Exercise description -
Take every line from the listing below that contains "with".

Records for the task -
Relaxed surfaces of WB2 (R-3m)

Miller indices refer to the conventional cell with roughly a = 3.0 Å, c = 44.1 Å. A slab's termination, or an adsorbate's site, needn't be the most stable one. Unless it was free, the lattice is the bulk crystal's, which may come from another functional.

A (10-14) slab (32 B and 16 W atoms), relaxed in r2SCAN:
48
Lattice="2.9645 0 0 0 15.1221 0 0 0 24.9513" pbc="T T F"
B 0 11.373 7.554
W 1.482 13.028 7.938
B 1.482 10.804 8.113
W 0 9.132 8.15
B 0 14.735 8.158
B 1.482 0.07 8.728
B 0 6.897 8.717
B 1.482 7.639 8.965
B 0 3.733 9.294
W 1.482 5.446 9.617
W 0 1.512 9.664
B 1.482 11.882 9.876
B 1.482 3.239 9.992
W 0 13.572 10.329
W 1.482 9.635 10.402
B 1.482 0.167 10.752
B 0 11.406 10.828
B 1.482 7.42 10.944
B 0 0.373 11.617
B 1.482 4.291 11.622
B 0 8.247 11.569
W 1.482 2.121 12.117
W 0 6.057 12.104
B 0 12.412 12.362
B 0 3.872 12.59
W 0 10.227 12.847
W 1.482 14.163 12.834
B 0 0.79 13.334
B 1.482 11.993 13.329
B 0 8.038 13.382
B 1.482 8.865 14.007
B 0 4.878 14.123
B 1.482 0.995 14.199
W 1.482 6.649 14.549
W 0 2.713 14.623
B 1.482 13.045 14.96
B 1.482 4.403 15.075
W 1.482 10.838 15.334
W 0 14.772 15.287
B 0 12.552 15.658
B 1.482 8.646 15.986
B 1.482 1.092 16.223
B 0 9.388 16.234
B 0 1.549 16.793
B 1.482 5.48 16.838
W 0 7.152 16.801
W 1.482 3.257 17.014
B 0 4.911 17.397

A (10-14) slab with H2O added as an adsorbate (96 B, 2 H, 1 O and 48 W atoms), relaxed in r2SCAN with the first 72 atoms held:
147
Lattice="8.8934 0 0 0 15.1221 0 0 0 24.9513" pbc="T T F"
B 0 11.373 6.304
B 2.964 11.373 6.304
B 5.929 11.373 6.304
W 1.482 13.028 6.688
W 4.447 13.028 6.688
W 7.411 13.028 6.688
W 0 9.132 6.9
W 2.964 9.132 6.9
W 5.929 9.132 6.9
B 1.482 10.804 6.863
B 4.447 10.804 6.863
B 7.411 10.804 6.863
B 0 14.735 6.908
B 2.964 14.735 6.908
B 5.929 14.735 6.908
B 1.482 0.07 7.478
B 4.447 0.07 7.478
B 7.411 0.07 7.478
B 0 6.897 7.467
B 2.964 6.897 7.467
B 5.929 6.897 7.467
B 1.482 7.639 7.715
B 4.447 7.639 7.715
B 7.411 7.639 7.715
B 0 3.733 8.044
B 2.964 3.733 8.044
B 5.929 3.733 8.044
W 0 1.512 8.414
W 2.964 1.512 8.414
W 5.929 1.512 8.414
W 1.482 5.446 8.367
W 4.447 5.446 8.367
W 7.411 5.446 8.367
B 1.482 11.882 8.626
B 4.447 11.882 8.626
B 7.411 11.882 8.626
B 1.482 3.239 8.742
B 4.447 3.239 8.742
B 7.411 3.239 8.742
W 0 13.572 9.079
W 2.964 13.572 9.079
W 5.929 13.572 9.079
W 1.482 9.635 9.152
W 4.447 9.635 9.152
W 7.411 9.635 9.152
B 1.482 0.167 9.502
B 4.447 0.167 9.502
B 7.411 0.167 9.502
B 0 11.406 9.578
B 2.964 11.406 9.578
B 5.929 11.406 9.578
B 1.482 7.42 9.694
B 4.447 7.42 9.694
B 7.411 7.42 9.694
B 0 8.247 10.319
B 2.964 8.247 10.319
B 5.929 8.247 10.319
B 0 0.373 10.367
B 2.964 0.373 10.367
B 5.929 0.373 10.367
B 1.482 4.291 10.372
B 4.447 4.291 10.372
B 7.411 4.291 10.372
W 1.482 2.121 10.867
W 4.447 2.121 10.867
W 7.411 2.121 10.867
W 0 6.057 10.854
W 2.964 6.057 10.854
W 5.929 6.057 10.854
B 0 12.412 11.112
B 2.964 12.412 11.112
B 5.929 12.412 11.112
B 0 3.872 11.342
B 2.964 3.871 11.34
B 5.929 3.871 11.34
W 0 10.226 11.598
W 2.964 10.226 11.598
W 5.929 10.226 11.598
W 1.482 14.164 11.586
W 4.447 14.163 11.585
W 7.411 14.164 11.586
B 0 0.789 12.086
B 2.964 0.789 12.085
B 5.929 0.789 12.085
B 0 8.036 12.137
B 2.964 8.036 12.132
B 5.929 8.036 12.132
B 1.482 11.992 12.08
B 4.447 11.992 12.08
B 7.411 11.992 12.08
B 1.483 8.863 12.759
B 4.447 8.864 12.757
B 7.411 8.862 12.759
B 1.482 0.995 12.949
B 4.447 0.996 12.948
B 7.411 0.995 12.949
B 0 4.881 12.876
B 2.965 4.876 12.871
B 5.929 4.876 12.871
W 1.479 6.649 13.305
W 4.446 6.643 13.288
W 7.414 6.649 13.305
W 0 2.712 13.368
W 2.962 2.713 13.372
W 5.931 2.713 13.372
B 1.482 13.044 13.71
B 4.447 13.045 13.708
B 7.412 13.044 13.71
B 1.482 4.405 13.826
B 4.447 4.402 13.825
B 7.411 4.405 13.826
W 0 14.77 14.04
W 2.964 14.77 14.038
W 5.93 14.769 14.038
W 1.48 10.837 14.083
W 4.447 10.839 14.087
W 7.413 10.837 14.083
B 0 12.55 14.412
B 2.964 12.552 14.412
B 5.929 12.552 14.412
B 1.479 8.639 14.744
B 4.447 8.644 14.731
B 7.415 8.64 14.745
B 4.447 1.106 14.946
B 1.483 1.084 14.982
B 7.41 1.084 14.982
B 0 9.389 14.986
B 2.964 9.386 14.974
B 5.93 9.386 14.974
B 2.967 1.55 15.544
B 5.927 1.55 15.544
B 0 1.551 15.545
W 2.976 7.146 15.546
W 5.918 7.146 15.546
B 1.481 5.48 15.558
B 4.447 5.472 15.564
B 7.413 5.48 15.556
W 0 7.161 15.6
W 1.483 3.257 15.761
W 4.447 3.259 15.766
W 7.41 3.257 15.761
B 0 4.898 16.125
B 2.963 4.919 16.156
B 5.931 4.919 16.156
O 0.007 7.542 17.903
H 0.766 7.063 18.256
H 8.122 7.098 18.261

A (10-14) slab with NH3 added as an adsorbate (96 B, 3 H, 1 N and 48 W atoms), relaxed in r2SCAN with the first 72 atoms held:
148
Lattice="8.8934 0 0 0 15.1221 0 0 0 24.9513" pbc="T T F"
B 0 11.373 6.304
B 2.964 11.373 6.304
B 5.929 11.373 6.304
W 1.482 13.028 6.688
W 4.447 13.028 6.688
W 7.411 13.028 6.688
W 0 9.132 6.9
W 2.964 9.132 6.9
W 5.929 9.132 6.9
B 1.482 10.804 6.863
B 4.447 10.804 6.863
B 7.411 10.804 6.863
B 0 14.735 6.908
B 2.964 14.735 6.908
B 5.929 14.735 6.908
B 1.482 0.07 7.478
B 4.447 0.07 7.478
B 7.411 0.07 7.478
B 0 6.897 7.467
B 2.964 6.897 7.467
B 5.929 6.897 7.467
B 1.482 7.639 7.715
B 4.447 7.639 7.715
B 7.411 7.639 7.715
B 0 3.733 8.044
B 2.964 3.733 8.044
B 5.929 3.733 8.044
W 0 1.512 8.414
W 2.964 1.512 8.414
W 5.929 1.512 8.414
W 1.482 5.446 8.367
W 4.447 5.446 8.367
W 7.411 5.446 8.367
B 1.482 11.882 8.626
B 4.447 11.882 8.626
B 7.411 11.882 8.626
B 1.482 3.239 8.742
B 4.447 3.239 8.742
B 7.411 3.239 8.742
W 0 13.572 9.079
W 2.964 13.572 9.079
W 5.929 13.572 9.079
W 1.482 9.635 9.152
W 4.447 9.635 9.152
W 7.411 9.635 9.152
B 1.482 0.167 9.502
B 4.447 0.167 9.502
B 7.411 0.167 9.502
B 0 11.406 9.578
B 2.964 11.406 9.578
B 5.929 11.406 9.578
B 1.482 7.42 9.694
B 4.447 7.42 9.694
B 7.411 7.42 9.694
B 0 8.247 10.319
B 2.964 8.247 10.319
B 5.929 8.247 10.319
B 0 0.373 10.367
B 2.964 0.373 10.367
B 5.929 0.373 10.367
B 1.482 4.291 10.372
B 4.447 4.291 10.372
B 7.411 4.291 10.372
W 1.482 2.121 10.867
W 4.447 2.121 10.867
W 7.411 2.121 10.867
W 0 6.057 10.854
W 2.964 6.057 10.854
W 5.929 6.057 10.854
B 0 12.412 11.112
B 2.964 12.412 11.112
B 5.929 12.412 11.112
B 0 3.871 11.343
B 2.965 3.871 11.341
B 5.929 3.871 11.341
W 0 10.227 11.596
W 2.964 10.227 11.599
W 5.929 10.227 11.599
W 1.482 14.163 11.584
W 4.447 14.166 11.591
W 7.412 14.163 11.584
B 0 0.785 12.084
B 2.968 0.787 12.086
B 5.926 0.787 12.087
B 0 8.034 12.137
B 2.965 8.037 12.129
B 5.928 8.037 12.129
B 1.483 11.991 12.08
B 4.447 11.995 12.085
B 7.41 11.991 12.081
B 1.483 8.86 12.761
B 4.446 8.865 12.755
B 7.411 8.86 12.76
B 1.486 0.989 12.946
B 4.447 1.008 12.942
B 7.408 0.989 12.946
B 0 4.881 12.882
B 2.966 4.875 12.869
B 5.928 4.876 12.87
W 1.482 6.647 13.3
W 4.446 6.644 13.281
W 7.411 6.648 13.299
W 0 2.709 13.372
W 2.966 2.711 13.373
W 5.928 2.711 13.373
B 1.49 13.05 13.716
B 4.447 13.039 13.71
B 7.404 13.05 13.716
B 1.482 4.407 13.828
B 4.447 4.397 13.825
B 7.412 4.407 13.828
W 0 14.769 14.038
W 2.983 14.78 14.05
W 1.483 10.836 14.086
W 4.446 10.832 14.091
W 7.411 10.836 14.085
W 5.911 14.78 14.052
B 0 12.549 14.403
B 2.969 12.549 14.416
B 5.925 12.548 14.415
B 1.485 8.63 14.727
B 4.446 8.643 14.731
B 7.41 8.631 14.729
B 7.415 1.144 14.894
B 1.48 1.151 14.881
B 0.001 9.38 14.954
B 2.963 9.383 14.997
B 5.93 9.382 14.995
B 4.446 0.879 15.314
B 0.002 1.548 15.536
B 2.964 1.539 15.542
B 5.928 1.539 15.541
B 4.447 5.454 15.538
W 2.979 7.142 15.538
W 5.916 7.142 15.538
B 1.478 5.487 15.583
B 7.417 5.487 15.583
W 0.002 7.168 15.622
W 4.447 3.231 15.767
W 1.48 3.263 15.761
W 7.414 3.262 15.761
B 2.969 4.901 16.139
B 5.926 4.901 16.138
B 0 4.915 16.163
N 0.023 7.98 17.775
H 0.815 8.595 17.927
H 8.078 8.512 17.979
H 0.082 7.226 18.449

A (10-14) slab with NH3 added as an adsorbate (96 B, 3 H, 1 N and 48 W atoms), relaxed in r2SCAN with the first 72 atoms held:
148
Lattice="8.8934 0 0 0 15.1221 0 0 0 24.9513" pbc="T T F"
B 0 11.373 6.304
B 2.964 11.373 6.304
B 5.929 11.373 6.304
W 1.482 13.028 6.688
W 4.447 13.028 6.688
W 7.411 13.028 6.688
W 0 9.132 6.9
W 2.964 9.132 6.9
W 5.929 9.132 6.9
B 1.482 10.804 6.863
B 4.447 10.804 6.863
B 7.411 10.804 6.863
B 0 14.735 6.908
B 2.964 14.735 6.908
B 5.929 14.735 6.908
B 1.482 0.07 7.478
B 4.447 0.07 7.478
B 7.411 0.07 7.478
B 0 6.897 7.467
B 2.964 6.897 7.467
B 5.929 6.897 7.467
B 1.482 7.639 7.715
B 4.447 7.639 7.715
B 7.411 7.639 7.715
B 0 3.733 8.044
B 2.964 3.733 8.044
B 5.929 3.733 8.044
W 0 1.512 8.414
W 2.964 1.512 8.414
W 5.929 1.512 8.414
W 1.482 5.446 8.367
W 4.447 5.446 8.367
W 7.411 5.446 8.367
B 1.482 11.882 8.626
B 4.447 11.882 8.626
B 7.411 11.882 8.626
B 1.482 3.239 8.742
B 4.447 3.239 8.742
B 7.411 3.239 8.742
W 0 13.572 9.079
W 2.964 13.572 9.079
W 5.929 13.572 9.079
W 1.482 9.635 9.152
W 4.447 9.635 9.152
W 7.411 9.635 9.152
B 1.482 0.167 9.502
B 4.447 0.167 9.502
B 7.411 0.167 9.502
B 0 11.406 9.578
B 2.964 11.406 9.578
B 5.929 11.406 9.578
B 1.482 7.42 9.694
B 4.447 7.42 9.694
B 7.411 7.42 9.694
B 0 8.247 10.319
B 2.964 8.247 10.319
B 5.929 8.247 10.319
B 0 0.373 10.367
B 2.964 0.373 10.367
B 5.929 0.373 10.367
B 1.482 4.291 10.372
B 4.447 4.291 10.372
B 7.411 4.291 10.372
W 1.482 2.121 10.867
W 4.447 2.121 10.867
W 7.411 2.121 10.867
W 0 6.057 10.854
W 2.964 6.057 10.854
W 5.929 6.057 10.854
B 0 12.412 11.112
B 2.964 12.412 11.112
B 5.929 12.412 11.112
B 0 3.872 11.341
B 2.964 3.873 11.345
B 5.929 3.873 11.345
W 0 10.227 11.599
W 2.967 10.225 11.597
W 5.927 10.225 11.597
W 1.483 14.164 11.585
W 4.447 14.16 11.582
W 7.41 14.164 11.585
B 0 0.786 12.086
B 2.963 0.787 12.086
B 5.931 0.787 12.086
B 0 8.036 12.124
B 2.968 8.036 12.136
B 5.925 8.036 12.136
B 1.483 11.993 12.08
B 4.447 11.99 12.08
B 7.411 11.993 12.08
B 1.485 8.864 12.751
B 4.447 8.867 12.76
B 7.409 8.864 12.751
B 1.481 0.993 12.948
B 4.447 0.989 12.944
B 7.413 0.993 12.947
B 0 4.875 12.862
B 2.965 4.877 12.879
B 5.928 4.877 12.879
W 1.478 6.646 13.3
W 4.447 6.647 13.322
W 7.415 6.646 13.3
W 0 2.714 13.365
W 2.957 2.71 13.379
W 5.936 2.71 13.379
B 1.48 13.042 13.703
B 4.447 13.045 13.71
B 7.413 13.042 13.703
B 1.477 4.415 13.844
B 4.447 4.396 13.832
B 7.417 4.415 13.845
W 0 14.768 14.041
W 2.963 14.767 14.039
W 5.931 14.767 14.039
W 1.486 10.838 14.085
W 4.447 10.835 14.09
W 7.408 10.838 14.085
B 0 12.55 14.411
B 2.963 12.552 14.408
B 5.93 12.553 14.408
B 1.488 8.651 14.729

Answer below -
Miller indices refer to the conventional cell with roughly a = 3.0 Å, c = 44.1 Å. A slab's termination, or an adsorbate's site, needn't be the most stable one. Unless it was free, the lattice is the bulk crystal's, which may come from another functional.
A (10-14) slab with H2O added as an adsorbate (96 B, 2 H, 1 O and 48 W atoms), relaxed in r2SCAN with the first 72 atoms held:
A (10-14) slab with NH3 added as an adsorbate (96 B, 3 H, 1 N and 48 W atoms), relaxed in r2SCAN with the first 72 atoms held:
A (10-14) slab with NH3 added as an adsorbate (96 B, 3 H, 1 N and 48 W atoms), relaxed in r2SCAN with the first 72 atoms held:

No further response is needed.